Word for word, transcribe the data below from the line with "Ti 12.099 7.447 8.909" to the line with "O 4.963 2.27 3.189", keeping both of those lines.

[DATASET CONTENT]

Relaxed structures from a DFT study of an O vacancy near the interface of amorphous HfO2 on amorphous In2O3

They can include metastable forms and reference structures, such as a clean host or a free molecule. Learned potentials proposed many of the starting structures, and made any amorphous part.

A reaction's end (H2Hf40In52O157, charge +2), relaxed in r2SCAN:
251
Lattice="11 0 0 0 11 0 0 0 26.2338" pbc="T T T"
Hf 7.567 8.163 0.008
O 0.049 9.593 0.094
O 1.541 1.066 0.213
O 9.489 7.161 0.171
Hf 5.447 5.495 0.258
O 5.807 9.517 0.285
In 9.528 0.026 0.452
O 3.765 6.482 0.528
O 10.872 4.59 0.55
O 7.589 0.882 0.679
In 1.714 5.728 0.825
O 2.671 3.729 0.953
O 2.892 9.837 1.04
In 0.736 2.819 1.229
In 5.659 0.378 1.414
In 4.241 8.293 1.448
O 6.411 7.276 1.543
O 8.617 9.307 1.539
O 3.808 1.353 1.634
O 9.944 1.751 1.706
In 10.738 8.426 1.933
In 7.991 2.824 2.015
O 5.513 4.675 2.047
O 1.586 7.474 2.134
In 2.202 0.191 2.475
O 6.128 2.076 2.632
In 4.196 3.132 2.693
O 8.249 4.737 2.913
O 1.095 4.974 2.904
O 0.255 10.262 3.09
O 1.367 2.015 3.153
In 7.46 9.16 3.246
O 5.619 10.189 3.222
In 6.503 5.941 3.379
O 4.255 7.53 3.426
In 10.134 5.358 3.513
O 9.972 7.479 3.662
In 10.333 1.367 3.801
In 2.356 6.535 3.862
O 8.314 1.979 4.017
O 3.511 4.531 4.184
O 7.151 7.569 4.439
In 6.376 0.959 4.534
O 2.722 10.599 4.488
O 4.384 2.011 4.633
O 10.445 3.428 4.566
In 1.57 3.65 4.607
In 4.272 9.074 4.878
O 7.927 10.406 4.862
In 0.846 9.669 5.099
O 6.455 4.999 5.363
O 2.262 8.111 5.353
In 8.37 3.568 5.465
O 9.288 5.501 5.607
O 1.322 5.612 5.605
In 8.954 7.536 5.592
O 10.714 0.515 5.662
In 4.822 3.733 5.79
In 3.242 0.909 6.122
O 6.767 2.365 6.183
O 5.132 10.698 6.16
O 1.844 2.576 6.381
O 10.364 8.905 6.439
O 4.649 7.911 6.649
In 8.997 10.57 6.614
In 10.792 5.013 7.015
In 2.668 6.75 7.04
In 6.063 6.326 7.102
O 4.222 5.2 7.244
O 7.601 7.871 7.153
O 4.247 2.358 7.447
O 9.686 3.153 7.373
In 0.348 1.608 7.497
O 1.895 10.9 7.55
In 6.037 1.369 7.841
In 5.749 9.327 7.875
O 7.429 10.755 8.061
O 1.6 5.043 8.168
O 10.101 6.496 8.321
O 10.138 0.115 8.36
In 2.996 3.619 8.532
O 7.309 5.146 8.585
O 1.71 7.718 8.608
In 0.358 9.267 8.56
O 4.725 10.958 8.986
In 8.271 7.18 9.082
O 5.985 7.645 9.113
O 1.528 2.163 9.342
In 8.717 3.509 9.305
In 2.669 0.329 9.556
O 6.656 2.382 9.578
In 0.71 6.08 9.734
O 9.562 8.868 9.693
O 10.458 4.372 9.982
In 8.65 10.82 9.968
O 4.06 4.149 10.206
In 6.049 4.489 10.161
O 1.34 9.997 10.424
O 9.345 1.821 10.615
In 5.6 0.82 10.826
O 6.685 10.005 10.86
In 0.366 2.886 11.075
O 7.921 7.309 11.197
In 5.684 7.996 11.161
O 3.613 1.064 11.321
O 7.838 4.278 11.3
O 3.575 7.431 11.262
O 0.465 7.166 11.478
O 1.663 4.729 11.564
O 5.726 5.886 11.744
In 9.686 8.284 11.811
In 2.005 8.623 11.835
In 3.648 5.41 11.949
O 9.046 10.312 12.042
In 8.282 2.597 12.406
O 6.711 1.222 12.496
O 0.972 1.621 12.767
In 7.657 5.871 12.753
O 10.229 3.686 12.885
In 3.072 2.172 12.987
In 0.223 5.524 12.973
O 4.392 3.705 13.158
O 5.816 8.672 13.195
In 7.176 10.269 13.166
In 10.473 0.022 13.335
O 0.205 9.081 13.318
O 9.495 6.804 13.423
O 3.104 9.084 13.562
O 9.244 1.588 14.019
O 7.176 3.511 14.182
O 3.939 6.106 14.191
O 1.537 4.018 14.304
O 3.632 1.02 14.623
Hf 0.108 2.699 14.608
O 6.663 6.041 14.595
O 8.719 9.331 14.636
Hf 4.511 8.109 14.698
Hf 5.368 4.326 14.812
O 0.754 6.474 14.8
In 2.216 10.446 14.815
O 6.857 0.369 15.141
Hf 10.425 8.058 15.112
O 0.492 0.597 15.168
Hf 2.417 5.549 15.542
Hf 7.893 2.212 15.596
O 9.647 3.649 15.67
O 1.184 8.87 15.748
O 6.154 8.472 15.848
O 3.55 3.869 15.987
O 3.82 9.776 16.125
Hf 4.905 0.63 16.205
O 5.85 2.622 16.262
O 9.14 6.54 16.271
O 3.351 7.21 16.39
Hf 8.061 10.07 16.432
Hf 7.074 6.852 16.458
O 9.116 0.833 16.578
O 0.863 2.498 16.688
O 5.633 5.363 16.731
O 10.002 9.324 16.873
Hf 9.301 4.769 17.262
Hf 0.041 0.789 17.375
Hf 2.281 8.576 17.385
O 7.975 3.249 17.476
O 1.811 5.145 17.465
O 6.262 10.773 17.501
O 3.645 1.139 17.679
Hf 2.568 3.157 17.674
O 7.782 8.389 17.765
O 1.461 10.445 17.928
Hf 6.186 3.997 18.019
O 0.662 7.494 18.134
O 7.559 5.634 18.292
O 4.386 3.366 18.64
O 10.547 4.532 18.776
Hf 9.922 8.627 18.817
O 8.562 10.378 18.791
O 10.083 1.585 19.036
O 1.545 1.721 19.087
Hf 6.652 9.665 19.072
Hf 1.034 5.796 19.331
O 3.046 8.945 19.331
Hf 2.88 0.12 19.363
H 3.463 6.452 19.36
O 5.783 7.904 19.457
O 2.134 4.023 19.665
O 8.989 7.228 19.904
O 4.924 10.505 19.967
Hf 0.196 2.951 20.138
H 3.355 6.206 20.069
O 6.048 4.477 20.159
Hf 7.05 6.462 20.26
O 10.535 9.884 20.277
Hf 8.972 0.553 20.43
O 7.146 1.673 20.558
Hf 4.124 3.48 20.618
O 0.468 7.362 20.633
O 3.664 1.509 20.932
Hf 4.333 8.512 21.015
O 7.278 10.171 21.041
O 0.205 4.905 21.175
O 9.502 2.506 21.31
O 8.35 5.159 21.309
O 1.997 10.633 21.292
Hf 5.698 0.607 21.607
Hf 7.41 3.435 21.746
O 5.448 6.926 21.677
Hf 9.829 6.533 21.845
Hf 0.875 8.995 21.751
O 3.24 4.658 21.93
O 0.998 2.511 21.985
O 7.792 7.637 22.014
O 2.742 7.904 22.087
O 5.388 2.679 22.183
O 9.314 0.139 22.393
O 4.767 9.893 22.45
O 10.033 8.529 22.644
Hf 2.3 1.097 22.758
Hf 1.241 4.471 23.029
Hf 8.141 9.535 22.95
O 6.384 4.71 23.091
O 0.54 6.439 23.234
Hf 10.103 1.858 23.326
O 8.089 2.713 23.448
Hf 6.644 6.652 23.445
O 6.702 0.23 23.484
Hf 4.39 4.366 23.648
O 0.714 0.638 23.824
O 2.913 2.798 23.82
O 9.042 6.351 23.857
O 1.204 9.007 23.862
O 10.67 3.733 24.029
Hf 2.657 7.264 24.126
O 4.701 6.348 24.201
O 6.572 8.614 24.218
O 3.291 0.247 24.331
O 2.532 5.214 24.398
Hf 5.112 10.146 24.576
Hf 10.514 7.889 24.714
O 8.868 9.272 24.892
O 9.226 1.203 25.013
O 3.577 8.834 25.004
Hf 7.278 1.894 25.128
O 5.362 1.058 25.535
O 5.009 3.774 25.492
In 9.304 4.957 25.481
O 7.042 6.298 25.499
Hf 1.859 10.207 25.497
O 1.24 7.232 25.63
In 3.428 2.162 25.861
O 7.847 3.576 26.186

A reaction's end (H2Hf40In52O157, charge +2), relaxed in HSE06:
251
Lattice="11 0 0 0 11 0 0 0 26.2338" pbc="T T T"
O 10.849 9.459 0.008
O 9.53 7.143 0.314
Hf 7.729 8.081 0.3
O 5.774 9.424 0.278
O 0.001 4.487 0.353
Hf 5.503 5.513 0.38
O 1.024 0.817 0.559
O 3.804 6.449 0.555
In 9.822 0.207 0.656
O 7.73 0.775 0.714
In 1.735 5.666 0.709
O 2.712 3.644 0.978
O 2.736 9.7 1.1
In 5.731 0.322 1.402
In 0.749 2.863 1.4
In 4.218 8.296 1.424
O 3.785 1.262 1.609
O 6.439 7.13 1.625
O 8.634 9.299 1.724
O 9.876 1.944 1.915
In 10.715 8.333 1.948
In 7.94 2.887 2.054
O 5.565 4.61 2.132
O 1.507 7.277 2.105
In 2.102 0.155 2.464
O 6.128 2.014 2.6
In 4.201 3.065 2.7
O 0.998 4.771 2.842
O 8.304 4.79 2.87
O 0.207 10.168 3.064
O 1.343 1.964 3.271
O 5.631 10.223 3.255
In 6.589 5.912 3.444
O 4.185 7.605 3.4
In 7.466 9.249 3.402
In 10.149 5.332 3.61
In 2.349 6.495 3.823
O 10.085 7.436 3.778
In 10.263 1.498 3.954
O 8.235 2.118 4.126
O 3.484 4.528 4.15
O 7.224 7.572 4.456
O 2.649 10.606 4.516
In 6.334 1.014 4.578
O 4.37 2.045 4.646
In 1.587 3.629 4.625
O 10.459 3.465 4.781
In 4.189 9.101 4.876
O 7.89 10.531 4.946
In 0.769 9.622 5.043
O 2.212 8.089 5.314
O 6.417 5.023 5.409
O 1.297 5.606 5.545
In 8.291 3.591 5.627
O 9.215 5.484 5.647
O 10.685 0.496 5.69
In 8.983 7.512 5.658
In 4.781 3.764 5.81
Si 8.522 5.519 16.061
Si 8.543 10.79 16.062
Si 3.856 11.013 16.078
Si 10.798 15.091 16.07
Ti 6.071 3.892 16.218
Si 3.765 5.577 16.19
Si 1.316 6.602 16.196
Ti 10.915 12.4 16.217
Ti 1.279 3.96 16.28
Ti 10.782 3.991 16.3
Ti 3.899 8.213 16.301
Ti 8.494 8.15 16.286
Ti 6.212 12.269 16.264
Si 6.184 9.599 16.443
Si 10.831 6.714 16.457
Ti 4.488 2.155 6.504
Ti 1.608 2.373 6.51
Ti 8.99 4.333 6.507
Ti 6.106 4.551 6.503
Ti 3.222 4.767 6.507
Ti 10.603 6.722 6.513
Ti 7.722 6.941 6.51
Ti 4.84 7.161 6.512
Ti 1.958 7.377 6.51
Ti 12.215 9.114 6.511
Ti 9.335 9.328 6.511
Ti 6.455 9.549 6.514
Ti 3.575 9.77 6.515
Ti 10.95 11.723 6.502
Ti 8.069 11.939 6.505
Ti 5.189 12.158 6.512
Ti 2.312 12.38 6.511
Ti 12.569 14.12 6.505
Ti 9.687 14.336 6.499
N 2.988 1.429 7.669
N 7.487 3.607 7.662
N 4.602 3.824 7.663
N 1.723 4.041 7.671
N 11.983 5.781 7.675
N 9.105 5.998 7.674
N 6.219 6.217 7.67
N 3.337 6.436 7.67
N 10.717 8.386 7.674
N 7.835 8.604 7.674
N 4.955 8.823 7.676
N 2.077 9.044 7.672
N 12.332 10.782 7.669
N 9.449 10.995 7.667
N 6.569 11.213 7.671
N 3.691 11.435 7.677
N 11.066 13.393 7.661
N 8.183 13.608 7.662
N 12.685 15.787 7.67
Ti 1.488 0.704 8.904
Ti 5.985 2.88 8.884
Ti 3.102 3.097 8.897
Ti 10.485 5.057 8.91
Ti 7.602 5.276 8.893
Ti 4.717 5.49 8.892
Ti 1.841 5.707 8.904
Ti 12.099 7.447 8.909
Ti 9.216 7.665 8.908
Ti 6.334 7.882 8.91
Ti 3.455 8.1 8.91
Ti 10.832 10.054 8.895
Ti 7.947 10.27 8.903
Ti 5.069 10.488 8.909
Ti 2.19 10.711 8.903
Ti 12.447 12.45 8.89
Ti 9.564 12.664 8.885
Ti 6.682 12.879 8.895
Ti 11.183 15.062 8.893
N 4.486 2.15 10.164
N 1.604 2.374 10.188
N 8.989 4.336 10.173
N 6.1 4.553 10.16
N 3.214 4.766 10.177
N 10.604 6.72 10.19
N 7.723 6.94 10.186
N 4.831 7.16 10.185
N 1.955 7.378 10.178
N 12.216 9.111 10.184
N 9.33 9.321 10.183
N 6.448 9.542 10.194
N 3.571 9.765 10.191
N 10.947 11.72 10.165
N 8.058 11.936 10.171
N 5.184 12.152 10.183
N 12.565 14.125 10.172
N 9.678 14.332 10.156
N 14.18 16.515 10.19
Ti 7.493 3.609 11.425
Ti 4.593 3.827 11.432
Ti 6.208 6.224 11.443
Ti 12.336 10.777 11.444
Ti 9.438 10.984 11.431
Ti 11.062 13.397 11.428
Ti 8.186 13.605 11.437
Ti 2.983 1.427 11.451
Ti 1.724 4.044 11.482
Ti 11.985 5.787 11.489
Ti 9.107 5.997 11.475
Ti 3.337 6.426 11.472
Ti 10.723 8.378 11.472

Relaxed structures from a DFT study of an interstitial N2 molecule in amorphous InGaZnO4 (cooled at 3 K/ps)

They can include metastable forms and reference structures, such as a clean host or a free molecule. Learned potentials proposed many of the starting structures, and made any amorphous part.

A periodic cell (Ga24In24N2O96Zn24), relaxed in r2SCAN:
170
Lattice="12.7568 0 0 0 12.7568 0 0 0 12.7568" pbc="T T T"
O 12.39 8.262 0.137
Zn 2.553 10.667 0.066
O 9.624 1.126 0.218
O 4.849 3.896 0.396
O 2.544 8.599 0.356
Ga 8.607 9.016 0.447
O 4.79 10.384 0.367
O 9.884 10.476 0.416
O 1.672 5.37 0.583
O 5.174 0.731 0.739
O 5.274 7.364 0.717
O 9.546 7.421 0.67
Zn 12.563 4.692 0.886
Ga 4.24 8.768 1.089
In 11.91 10.149 1.166
O 11.808 2.953 1.298
Ga 8.413 4.354 1.331
Zn 5.284 5.565 1.254
In 6.25 11.644 1.31
Zn 5.771 2.501 1.425
In 1.152 7.385 1.434
O 2.546 2.342 1.466
Zn 12.539 0.993 1.614
O 2.402 11.78 1.723
O 7.13 5.533 1.846
O 7.631 2.749 1.94
O 7.717 9.68 1.947
Zn 8.955 1.259 1.997
Zn 2.571 4.274 1.996
O 12.217 6.14 2.158
O 11.484 12.062 2.199
O 7.886 12.46 2.415
In 3.578 0.73 2.47
O 9.761 4.761 2.515
O 0.587 9.252 2.563
In 9.36 10.973 2.637
In 10.294 6.88 2.676
O 10.663 9.229 2.783
O 4.176 5.233 2.902
O 3.827 8.973 2.924
O 5.034 12.034 3.05
O 4.963 2.27 3.189
O 2.057 6.78 3.21
In 11.145 3.277 3.287
In 1.997 10.574 3.344
O 12.602 1.4 3.532
O 1.343 3.864 3.517
Ga 7.121 6.064 3.613
Ga 3.865 7.124 3.605
O 9.609 1.949 3.762
O 8.548 7.218 3.754
O 5.802 7.331 3.943
Zn 7.44 8.841 3.877
Zn 7.768 2.816 3.97
Ga 4.79 3.858 4.015
Ga 12.07 9.261 4.03
Zn 4.805 10.299 4.066
Zn 6.669 12.492 4.051
Ga 11.764 12.466 4.116
In 0.538 5.691 4.231
O 2.583 0.901 4.429
Ga 1.31 2.276 4.445
O 6.601 4.37 4.412
O 12.043 7.38 4.487
O 6.655 10.546 4.47
O 0.154 10.994 4.501
O 9.96 11.753 4.492
O 11.675 4.45 4.866
O 7.368 1.21 5.043
O 3.136 10.646 5.092
O 3.606 3.853 5.422
O 3.582 7.124 5.45
In 9.388 0.81 5.698
O 11.191 9.414 5.716
O 11.459 0.578 5.813
O 8.243 9.158 5.949
Zn 5.462 7.215 6.132
Zn 10.343 4.717 6.18
Ga 3.113 5.5 6.196
Ga 11.338 7.629 6.169
Zn 9.673 10.561 6.217
In 3.024 12.495 6.197
O 0.914 2.489 6.26
O 8.76 3.468 6.318
O 7.101 6.308 6.337
O 9.874 6.571 6.278
Zn 6.976 4.41 6.432
O 1.286 5.638 6.426
O 5.238 12.264 6.494
Zn 6.296 1.163 6.612
O 1.136 8.844 6.627
O 5.218 9.052 6.596
In 6.676 10.492 6.632
Ga 8.393 7.521 6.75
In 3.176 9.114 6.78
O 8.291 11.964 6.792
In 12.72 10.515 6.874
Ga 0.005 1.043 7.001
O 1.076 12.289 6.992
Zn 3.89 2.82 7.078
O 5.901 2.989 7.228
O 4.439 5.517 7.441
Zn 0.725 4.003 7.519
O 10.892 11.049 7.781
O 3.461 1.082 7.932
O 11.83 7.532 7.903
O 9.802 1.32 7.99
Ga 9.311 3.116 8.068
O 10.799 4.178 8.096
O 3.26 10.947 8.085
In 1.02 7.104 8.193
O 2.612 3.658 8.388
O 2.968 7.737 8.385
O 8.683 8.107 8.484
In 4.902 12.253 8.639
O 6.574 0.904 8.653
O 12.64 1.636 8.73
In 8.325 12.425 8.826
N 6.003 6.941 8.906
O 6.694 10.793 8.924
Ga 3.842 4.946 9.045
Ga 6.422 2.702 9.094
O 0.355 5.102 9.144
N 6.875 6.303 9.089
Zn 10.37 7.522 9.091
O 0.293 10.309 9.24
O 8.056 3.547 9.345
Ga 2.003 11.085 9.401
In 2.076 1.909 9.531
Ga 11.093 10.613 9.545
Ga 10.952 1.289 9.605
Zn 8.078 9.372 9.726
O 5.104 3.804 9.759
Ga 11.44 4.593 9.865
O 9.27 10.892 10.036
O 1.653 12.684 10.214
O 10.062 5.958 10.272
O 9.078 0.85 10.401
In 3.287 7.969 10.437
O 1.203 7.342 10.455
O 11.104 8.852 10.476
O 10.969 2.897 10.564
O 3.443 5.785 10.614
O 11.421 12.38 10.563
O 4.811 12.152 10.691
Zn 8.437 4.976 10.755
O 5.185 8.544 10.779
O 2.501 9.998 10.847
O 1.338 3.195 11.145
In 0.442 9.133 11.104
In 1.42 5.282 11.16
In 5.888 10.416 11.207
O 3.456 1.773 11.284
O 6.379 2.234 11.277
Ga 0.297 12.475 11.433
Ga 5.571 4.043 11.516
O 6.752 5.461 11.567
O 7.668 8.815 11.624
Ga 5.019 0.93 11.679
Zn 8.286 2.103 11.665
O 12.058 5.267 11.779
Zn 6.313 7.326 11.824
In 10.939 7.051 11.943
In 9.32 12.063 11.879
O 7.249 11.695 12.206
O 8.973 3.866 12.386
O 0.4 10.881 12.373
Ga 2.085 2.17 12.482
Zn 10.741 2.782 12.467
O 0.613 0.983 12.675

A periodic cell (Ga24In24N2O96Zn24), relaxed in HSE06:
170
Lattice="12.7568 0 0 0 12.7568 0 0 0 12.7568" pbc="T T T"
O 12.401 8.264 0.135
Zn 2.531 10.653 0.098
O 9.617 1.113 0.209
O 4.872 3.899 0.383
O 2.54 8.614 0.401
Ga 8.618 9.028 0.435
O 4.81 10.38 0.389
O 9.896 10.481 0.402
O 1.655 5.38 0.594
O 9.562 7.435 0.641
O 5.176 0.73 0.734
O 5.261 7.363 0.709
Zn 12.542 4.712 0.896
Ga 4.244 8.77 1.104
In 11.914 10.14 1.164
O 11.794 2.962 1.307
Ga 8.405 4.338 1.323
Zn 5.279 5.567 1.251
In 6.245 11.667 1.307
Zn 5.758 2.5 1.428
In 1.149 7.391 1.447
O 2.558 2.335 1.466
Zn 12.524 0.996 1.615
O 7.131 5.525 1.831
O 2.416 11.781 1.755
O 7.624 2.745 1.947
Zn 8.939 1.256 1.989
Zn 2.553 4.273 2.002
O 7.761 9.671 1.955
O 12.201 6.163 2.167
O 11.481 12.048 2.196
O 7.896 12.441 2.404
In 3.581 0.734 2.492
O 9.761 4.763 2.484
In 10.275 6.879 2.635
O 0.59 9.262 2.564
In 9.382 10.972 2.62
O 10.674 9.223 2.772
O 4.173 5.239 2.899
O 3.839 8.962 2.938
O 5.048 12.049 3.048
O 4.952 2.285 3.192
O 2.049 6.769 3.212
In 11.124 3.284 3.284
In 1.982 10.582 3.358
O 12.596 1.392 3.533
O 1.336 3.865 3.53
Ga 7.125 6.06 3.59
Ga 3.853 7.119 3.604
O 8.556 7.202 3.738
O 9.61 1.949 3.758
O 5.811 7.324 3.924
Zn 7.453 8.838 3.862
Zn 7.764 2.811 3.978
Ga 4.787 3.871 4.016
Ga 12.071 9.253 4.025
Zn 6.697 12.472 4.046
Zn 4.798 10.317 4.075
Ga 11.761 12.46 4.112
In 0.533 5.689 4.236
O 2.586 0.916 4.44
Ga 1.294 2.273 4.446
O 6.602 4.379 4.404
O 12.089 7.392 4.514
O 6.656 10.537 4.473
O 0.146 10.991 4.492
O 9.958 11.748 4.477
O 11.658 4.461 4.844
O 7.384 1.198 5.049
O 3.124 10.668 5.09
O 3.622 3.872 5.429
O 3.602 7.115 5.448
In 9.393 0.786 5.686
O 11.199 9.416 5.71
O 11.451 0.569 5.81
Zn 5.494 7.277 6.049
O 8.235 9.156 5.968
Zn 10.342 4.732 6.184
Ga 3.126 5.511 6.212
Ga 11.349 7.639 6.17
Zn 9.678 10.551 6.218
In 3.02 12.504 6.202
O 0.887 2.49 6.253
O 8.753 3.496 6.325
O 9.882 6.59 6.282
Zn 6.971 4.426 6.429
O 1.298 5.64 6.436
O 7.092 6.328 6.352
O 5.237 12.263 6.501
Zn 6.301 1.157 6.612
O 1.148 8.871 6.646
O 5.201 9.091 6.562
In 6.68 10.5 6.627
Ga 8.398 7.521 6.767
In 3.176 9.134 6.796
O 8.303 11.963 6.795
In 12.725 10.52 6.869
Ga 12.754 1.039 6.996
O 1.07 12.29 6.966
Zn 3.889 2.831 7.085
O 5.902 2.987 7.223
Zn 0.743 4.005 7.524
O 4.403 5.487 7.489
O 10.909 11.024 7.781
O 3.464 1.072 7.925
O 11.846 7.525 7.898
O 9.8 1.325 7.988
Ga 9.309 3.115 8.059
O 10.794 4.175 8.097
O 3.258 10.954 8.103
In 1.024 7.102 8.198
O 2.596 3.617 8.412
O 2.953 7.759 8.382
O 8.689 8.094 8.499
In 4.906 12.25 8.633
O 6.575 0.905 8.651
O 12.638 1.615 8.728
In 8.318 12.422 8.823
N 5.978 6.992 8.877
O 6.704 10.796 8.904
Ga 6.419 2.704 9.076
Ga 3.817 4.903 9.077
N 6.812 6.318 9.067
Zn 10.385 7.521 9.088
O 0.354 5.103 9.155
O 8.052 3.542 9.336
O 0.294 10.317 9.264
Ga 2.008 11.074 9.423
In 2.072 1.888 9.544
Ga 11.102 10.617 9.549
Ga 10.95 1.287 9.598
Zn 8.078 9.378 9.721
O 5.097 3.777 9.776
Ga 11.442 4.587 9.859
O 9.277 10.897 10.028
O 1.644 12.675 10.219
O 10.08 5.955 10.275
O 9.079 0.833 10.391
In 3.287 7.962 10.417
O 1.207 7.347 10.458
O 11.114 8.849 10.478
O 10.973 2.892 10.561
O 3.412 5.786 10.61
O 11.421 12.382 10.563
Zn 8.45 4.973 10.748
O 4.846 12.15 10.68
O 5.166 8.556 10.789
O 2.497 9.981 10.86
In 0.447 9.131 11.106
O 1.363 3.198 11.155
In 1.408 5.283 11.174
In 5.879 10.411 11.232
O 3.44 1.73 11.289
O 6.381 2.223 11.286
Ga 0.291 12.469 11.436
Ga 5.61 4.032 11.516
O 6.76 5.467 11.541
Zn 8.289 2.091 11.645
O 7.657 8.829 11.627
Ga 5.018 0.926 11.676
O 12.057 5.275 11.785
Zn 6.306 7.332 11.822
In 10.958 7.061 11.93
In 9.312 12.057 11.87
O 7.254 11.673 12.218
O 8.96 3.85 12.381
O 0.398 10.878 12.378
Ga 2.085 2.157 12.487
Zn 10.733 2.774 12.467
O 0.608 0.978 12.677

[/DATASET CONTENT]

[EXERCISE RESPONSE]:
Ti 12.099 7.447 8.909
Ti 9.216 7.665 8.908
Ti 6.334 7.882 8.91
Ti 3.455 8.1 8.91
Ti 10.832 10.054 8.895
Ti 7.947 10.27 8.903
Ti 5.069 10.488 8.909
Ti 2.19 10.711 8.903
Ti 12.447 12.45 8.89
Ti 9.564 12.664 8.885
Ti 6.682 12.879 8.895
Ti 11.183 15.062 8.893
N 4.486 2.15 10.164
N 1.604 2.374 10.188
N 8.989 4.336 10.173
N 6.1 4.553 10.16
N 3.214 4.766 10.177
N 10.604 6.72 10.19
N 7.723 6.94 10.186
N 4.831 7.16 10.185
N 1.955 7.378 10.178
N 12.216 9.111 10.184
N 9.33 9.321 10.183
N 6.448 9.542 10.194
N 3.571 9.765 10.191
N 10.947 11.72 10.165
N 8.058 11.936 10.171
N 5.184 12.152 10.183
N 12.565 14.125 10.172
N 9.678 14.332 10.156
N 14.18 16.515 10.19
Ti 7.493 3.609 11.425
Ti 4.593 3.827 11.432
Ti 6.208 6.224 11.443
Ti 12.336 10.777 11.444
Ti 9.438 10.984 11.431
Ti 11.062 13.397 11.428
Ti 8.186 13.605 11.437
Ti 2.983 1.427 11.451
Ti 1.724 4.044 11.482
Ti 11.985 5.787 11.489
Ti 9.107 5.997 11.475
Ti 3.337 6.426 11.472
Ti 10.723 8.378 11.472

Relaxed structures from a DFT study of an interstitial N2 molecule in amorphous InGaZnO4 (cooled at 3 K/ps)

They can include metastable forms and reference structures, such as a clean host or a free molecule. Learned potentials proposed many of the starting structures, and made any amorphous part.

A periodic cell (Ga24In24N2O96Zn24), relaxed in r2SCAN:
170
Lattice="12.7568 0 0 0 12.7568 0 0 0 12.7568" pbc="T T T"
O 12.39 8.262 0.137
Zn 2.553 10.667 0.066
O 9.624 1.126 0.218
O 4.849 3.896 0.396
O 2.544 8.599 0.356
Ga 8.607 9.016 0.447
O 4.79 10.384 0.367
O 9.884 10.476 0.416
O 1.672 5.37 0.583
O 5.174 0.731 0.739
O 5.274 7.364 0.717
O 9.546 7.421 0.67
Zn 12.563 4.692 0.886
Ga 4.24 8.768 1.089
In 11.91 10.149 1.166
O 11.808 2.953 1.298
Ga 8.413 4.354 1.331
Zn 5.284 5.565 1.254
In 6.25 11.644 1.31
Zn 5.771 2.501 1.425
In 1.152 7.385 1.434
O 2.546 2.342 1.466
Zn 12.539 0.993 1.614
O 2.402 11.78 1.723
O 7.13 5.533 1.846
O 7.631 2.749 1.94
O 7.717 9.68 1.947
Zn 8.955 1.259 1.997
Zn 2.571 4.274 1.996
O 12.217 6.14 2.158
O 11.484 12.062 2.199
O 7.886 12.46 2.415
In 3.578 0.73 2.47
O 9.761 4.761 2.515
O 0.587 9.252 2.563
In 9.36 10.973 2.637
In 10.294 6.88 2.676
O 10.663 9.229 2.783
O 4.176 5.233 2.902
O 3.827 8.973 2.924
O 5.034 12.034 3.05
O 4.963 2.27 3.189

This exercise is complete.